**WORK TASK**
Below is a listing; restate from it, character for character, the lines beginning at the line holding "When Al0.8125Ga0.1875P/AlSb0.8125P0.1875 on" and ending at the line holding "is 1.63 eV.", both included.
(RECORDS FOR THIS EXERCISE Opens)
Surrogate-model predictions (not simulated directly).

When the AlxGa1−xSb (x = 0.125)/GaAs1−xSbx (x = 0.125) interface, coherently strained to (001)-oriented GaSb is calculated with ML-HSE06 + spin-orbit coupling, the predicted second layer's gap is 0.221 eV.
When Al0.8125Ga0.1875As/GaAs0.875P0.125 on AlAs(001) is calculated with ML-HSE06 + spin-orbit coupling, the predicted second layer's gap is 1.37 eV.
When Al0.8125Ga0.1875As/GaAs0.8125P0.1875 on GaAs(110) is calculated with ML-HSE06 + spin-orbit coupling, the predicted second layer's gap is 1.43 eV.
We ran ML-HSE06 + spin-orbit coupling on Al0.4375Ga0.5625As/In0.625Al0.1875Ga0.1875As0.5Sb0.5 on Ge(110) and found that its predicted second layer's gap is 0.429 eV.
We ran ML-HSE06 + spin-orbit coupling on the AlAs1−xSbx (x = 0.625)/GaAs interface, coherently strained to (001)-oriented InP and found that its predicted second layer's gap is 0.64 eV.
We ran ML-HSE06 + spin-orbit coupling on the InxGa1−xAs (x = 0.4375)/AlAs1−xSbx (x = 0.875) interface, coherently strained to (110)-oriented In0.625Ga0.375As0.4375P0.5625 and found that its predicted second layer's gap is 0.90 eV.
When the InxGa1−xP (x = 0.625)/GaAs interface, coherently strained to (001)-oriented AlAs0.4375P0.5625 is calculated with ML-HSE06 + spin-orbit coupling, the predicted second layer's gap is 1.40 eV.
We ran ML-HSE06 + spin-orbit coupling on In0.5625Al0.4375As/In0.8125Al0.1875As on InP(110) and found that its predicted second layer's gap is 0.77 eV.
We ran ML-HSE06 + spin-orbit coupling on the ZnxCd1−xS (x = 0.3125)/GaAs interface, coherently strained to (001)-oriented Si and found that its predicted second layer's gap is 1.18 eV.
When the InxAl1−xP (x = 0.625)/In0.9375Ga0.0625As0.125P0.875 interface, coherently strained to (110)-oriented InP is calculated with ML-HSE06 + spin-orbit coupling, the predicted second layer's gap is 1.23 eV.
We ran ML-HSE06 + spin-orbit coupling on Si/Zn0.3125Cd0.625Mg0.0625S on Ge(001) and found that its predicted second layer's gap is 2.27 eV.
We ran ML-HSE06 + spin-orbit coupling on the GaAs1−xSbx (x = 0.625)/AlAs1−xSbx (x = 0.1875) interface, coherently strained to (110)-oriented GaAs and found that its predicted second layer's gap is 1.38 eV.
When the InxAl1−xP (x = 0.625)/Ge1−xSnx (x = 0.125) interface, coherently strained to (001)-oriented GaP0.6875Sb0.3125 is calculated with ML-HSE06 + spin-orbit coupling, the predicted second layer's gap is 0.304 eV.
When the ZnTe/MgSe1−xTex (x = 0.25) interface, coherently strained to (001)-oriented ZnTe is calculated with ML-HSE06 + spin-orbit coupling, the predicted second layer's gap is 2.98 eV.
When Al0.8125Ga0.1875P/AlSb0.8125P0.1875 on In0.5Al0.5As(110) is calculated with ML-HSE06 + spin-orbit coupling, the predicted second layer's gap is 1.11 eV.
We ran ML-HSE06 + spin-orbit coupling on the Si/In0.125Al0.875As0.875P0.125 interface, coherently strained to (001)-oriented InP and found that its predicted second layer's gap is 1.63 eV.
When the Si0.53125Ge0.40625Sn0.0625/Si0.90625Ge0.0625Sn0.03125 interface, coherently strained to (001)-oriented Si0.5Ge0.5 is calculated with ML-HSE06 + spin-orbit coupling, the predicted second layer's gap is 0.85 eV.
We ran ML-HSE06 + spin-orbit coupling on the InxAl1−xAs (x = 0.75)/AlAs interface, coherently strained to (001)-oriented GaAs and found that its predicted second layer's gap is 1.97 eV.
When the In0.0625Al0.4375Ga0.5N/AlN interface, coherently strained to (0001)-oriented GaN is calculated with ML-HSE06 + spin-orbit coupling, the predicted second layer's gap is 5.06 eV.
When the Si1−xGex (x = 0.21875)/Si1−xSnx (x = 0.125) interface, coherently strained to (001)-oriented Si0.59Ge0.41 is calculated with ML-HSE06 + spin-orbit coupling, the predicted second layer's gap is 0.78 eV.
When the InxGa1−xSb (x = 0.1875)/Zn0.625Cd0.375S0.0625Se0.625Te0.3125 interface, coherently strained to (001)-oriented GaSb is calculated with ML-HSE06 + spin-orbit coupling, the predicted second layer's gap is 1.37 eV.
When the Si1−xGex (x = 0.65625)/Al0.375Ga0.625As0.75P0.25 interface, coherently strained to (001)-oriented AlAs0.9375Sb0.0625 is calculated with ML-HSE06 + spin-orbit coupling, the predicted second layer's gap is 1.74 eV.
When the GaAs1−xSbx (x = 0.3125)/In0.4375Al0.1875Ga0.375As0.375P0.625 interface, coherently strained to (001)-oriented InP is calculated with ML-HSE06 + spin-orbit coupling, the predicted second layer's gap is 1.36 eV.
When the HgxZn1−xS (x = 0.5)/MgS1−xSex (x = 0.125) interface, coherently strained to (001)-oriented GaAs is calculated with ML-HSE06 + spin-orbit coupling, the predicted second layer's gap is 4.23 eV.
We ran ML-HSE06 + spin-orbit coupling on ZnTe/In0.75Al0.25As0.6875P0.3125 on InP(001) and found that its predicted second layer's gap is 1.19 eV.
We ran ML-HSE06 + spin-orbit coupling on GaAs0.625P0.375/GaAs0.8125P0.1875 on Si0.75Ge0.25(001) and found that its predicted second layer's gap is 1.44 eV.
When the AlAs1−xSbx (x = 0.1875)/InxAl1−xAs (x = 0.375) interface, coherently strained to (001)-oriented GaAs is calculated with ML-HSE06 + spin-orbit coupling, the predicted second layer's gap is 1.71 eV.
When the AlxGa1−xAs (x = 0.75)/In0.0625Al0.9375As0.5625Sb0.4375 interface, coherently strained to (001)-oriented In0.625Ga0.375P is calculated with ML-HSE06 + spin-orbit coupling, the predicted second layer's gap is 1.30 eV.
When the In0.125Al0.8125Ga0.0625N/CdxZn1−xO (x = 0.25) interface, coherently strained to (0001)-oriented Mg0.25Zn0.75O is calculated with ML-HSE06 + spin-orbit coupling, the predicted second layer's gap is 1.88 eV.
We ran ML-HSE06 + spin-orbit coupling on the AlP/AlxGa1−xP (x = 0.5625) interface, coherently strained to (001)-oriented Ge and found that its predicted second layer's gap is 1.61 eV.
We ran ML-HSE06 + spin-orbit coupling on the InxGa1−xSb (x = 0.4375)/AlxGa1−xSb (x = 0.125) interface, coherently strained to (110)-oriented GaSb and found that its predicted second layer's gap is 0.72 eV.
When the In0.0625Al0.0625Ga0.875Sb/InAs interface, coherently strained to (001)-oriented GaSb is calculated with ML-HSE06 + spin-orbit coupling, the predicted second layer's gap is 0.253 eV.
(RECORDS FOR THIS EXERCISE Closes)
**EXERCISE OUTPUT**
When Al0.8125Ga0.1875P/AlSb0.8125P0.1875 on In0.5Al0.5As(110) is calculated with ML-HSE06 + spin-orbit coupling, the predicted second layer's gap is 1.11 eV.
We ran ML-HSE06 + spin-orbit coupling on the Si/In0.125Al0.875As0.875P0.125 interface, coherently strained to (001)-oriented InP and found that its predicted second layer's gap is 1.63 eV.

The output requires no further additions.